**Required work**
Return exactly the span of lines in the following data that opens with the line containing "TaWB (space group" and closes with the line containing "double hexagonal close-packed". Include nothing else.

**Supplied entries**
Computed values

In2V2O7 (space group Fd-3m) by r2SCAN+U → mass per unit volume 6.18 g/cm3, energy relative to competing phases 69 meV/atom
HfTiRe(001) surface (space group Imma) by r2SCAN meta-GGA → specific surface energy 2.61 J/m²
HfMnIr2 (space group P4/mmm) by r2SCAN meta-GGA → maximum local magnetic moment 3.88 μ_B, μ_0M 0.00 T, Fermi-level spin polarization magnitude 0.00 %, magnetic energy difference ΔE = E_other − E_FM (lowest-energy other order) -111 meV per magnetic atom
CrP2 (space group C2/m), interstitial He by r2SCAN meta-GGA → net cell magnetic moment change ΔM for one added He atom 0.00 μ_B
FeCo4Al3 (space group P4/mmm), (111) surface by r2SCAN meta-GGA → electron work function 4.62 eV
CaGa2Te4 (space group Cccm) by r2SCAN+rVV10 → volume 31.1 Å^3/atom
Ba3H2As4O14 (space group C2/c) by r2SCAN meta-GGA → formation energy from the elements -1.98 eV atom⁻¹
La2Sn3O9 (space group P63/mmc) by HSE06 hybrid DFT → calculated electronic band gap 3.42 eV
Sc3IrSi3 (space group Pnma) by r2SCAN meta-GGA → mass per unit volume 5.73 g/cm3, energy relative to competing phases -14 meV/atom, cohesive energy 5.78 eV atom⁻¹, electronic density of states at the Fermi level N(E_F) 0.48 per eV per atom
Zr5Sn3C(10-10) surface (space group P63/mcm) by DFT (PBEsol) → specific surface energy 1.54 J/m²
TaWB (space group Cmcm) by r2SCAN meta-GGA → net spin moment 0.00 μ_B/atom
double hexagonal close-packed La(10-13) surface by r2SCAN meta-GGA (remark: perhaps lowered by a distortion) → specific surface energy 0.79 J/m²
Zr8O2N3 (space group R-3m), neutral nitrogen monovacancy (VN), N-rich growth conditions by r2SCAN meta-GGA → formation energy E_f 3.41 eV
Pb5Ti5O14 (space group P1) by r2SCAN+U → formation energy from the elements -2.43 eV atom⁻¹
Mn2CoGe (space group Imm2) by r2SCAN meta-GGA → crystal elongation from the Wulff construction 1.06, equilibrium crystal shape (ECS) flatness 1.04, mean specific surface energy of the Wulff polyhedron 1.252 J/m², formation energy ΔE_f for a 5 nm crystallite 0.000 eV atom⁻¹
ordered Sn0.875Si0.125O2 (space group R-3) by r2SCANh → net spin moment 0.00 μ_B/atom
DFT results

We ran r²SCAN on MgTiAg4 in Cmmm (+1.5% uniaxial strain along [100]) and found that its N(E) within ~0.2 eV of E_F is 0.456 states/eV per atom, its E_strain is 1.996 meV atom⁻¹ and its uniaxial stress (+ tensile, − compressive) is 2.319 GPa.
We ran MS1 on Sc4AsO4 in I4/m and found that its N(E) within ~0.2 eV of E_F is 0.253 states/eV per atom.
When Hf4InC2Sb in P-6m2 is calculated with TPSS (remark: doubtful: the average over energy may be far from the value at the Fermi level itself, and can even change the other way), the N(E) within ~0.2 eV of E_F is 0.334 states/eV per atom.
When Ti (titanium) in Pm-3n is calculated with rev-vdW-DF2, the N(E) within ~0.2 eV of E_F is 2.489 states/eV per atom, the spin polarization near the Fermi level is -12.21 % and the maximum local spin moment is 0.262 μ_B.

Q: What does r²SCAN give for an O atom (bonded to 1 In and 2 Ga; 2.54 Å from the defect) at an O vacancy (charge +2; the missing O was bonded to 2 Ga and 1 Zn; nearest metals Zn at 2.8 Å, Ga at 3.0 Å, Ga at 3.1 Å, Ga at 3.1 Å and Zn at 3.1 Å) in amorphous InGaZnO4 of low density (5.24 g/cm³) (remark: such values missed their lab check; a learned potential made the glass; includes a lasting rearrangement of the glass)?
A: The electric quadrupole coupling constant C_Q of the O-17 nucleus is 4.18 MHz and the η (EFG) is 0.48.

According to GFN1-xTB (tight binding), neutral Ge on the C site in cubic Si4Ge3C in P-43m (32-atom host supercell) has a density of states within about 0.4 eV of the Fermi level of 0.110 states/eV per atom.
At the GGA-PBE level, substitutional Fe on the Ni site in tetragonal nickel monoaluminide in P4/mmm (doped with 12.5% iron and biaxially strained by -1% in the (001) plane) shows a density of states within about 0.4 eV of the Fermi level of 0.490 states/eV per atom, a spin polarisation near the Fermi level of -1.78 %, a net spin moment of the cell of 1.18 μB and a largest spin moment on one atom of 0.916 μB.
At the GGA-PBEsol level, hexagonal BiCu in P63/mmc (remark: doubtful) shows a density of states within about 0.4 eV of the Fermi level of 0.414 states/eV per atom.
According to DFT-LDA, substitutional In on the Al site in Ti5Al2C3 MAX phase (doped with 25% indium) has a density of states within about 0.4 eV of the Fermi level of 0.344 states/eV per atom.
According to DFT-LDA, substitutional Sb on the Ni site in tetragonal nickel chromite in I41/amd (1 in every 4 substituted) has a density of states within about 0.4 eV of the Fermi level of 0.484 states/eV per atom, a spin polarisation near the Fermi level of 92.25 %, a net spin moment of the cell of 18.98 μB and a largest spin moment on one atom of 2.725 μB.
At the GGA-PBEsol level, substitutional Al on the Ga site in cubic Be4ReGa in F-43m (1 in every 4 substituted) shows a density of states within about 0.4 eV of the Fermi level of 0.479 states/eV per atom.
According to optB88-vdW, substitutional Cl on the S site (next to 3 Zr) in trigonal ZrWS2Se2 in P3m1 (doped with 25% chlorine) has a density of states within about 0.4 eV of the Fermi level of 0.331 states/eV per atom.
According to rVV10, tetragonal WReO6 in P4/mmm has a density of states within about 0.4 eV of the Fermi level of 0.175 states/eV per atom.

Computed values

- MnFe5N2 (C2): r2SCAN formation energy -0.1 eV per atom
- MnCoNi2 (P4/mmm): r2SCAN formation energy -0.1 eV per atom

**Solution for this exercise**
TaWB (space group Cmcm) by r2SCAN meta-GGA → net spin moment 0.00 μ_B/atom
double hexagonal close-packed La(10-13) surface by r2SCAN meta-GGA (remark: perhaps lowered by a distortion) → specific surface energy 0.79 J/m²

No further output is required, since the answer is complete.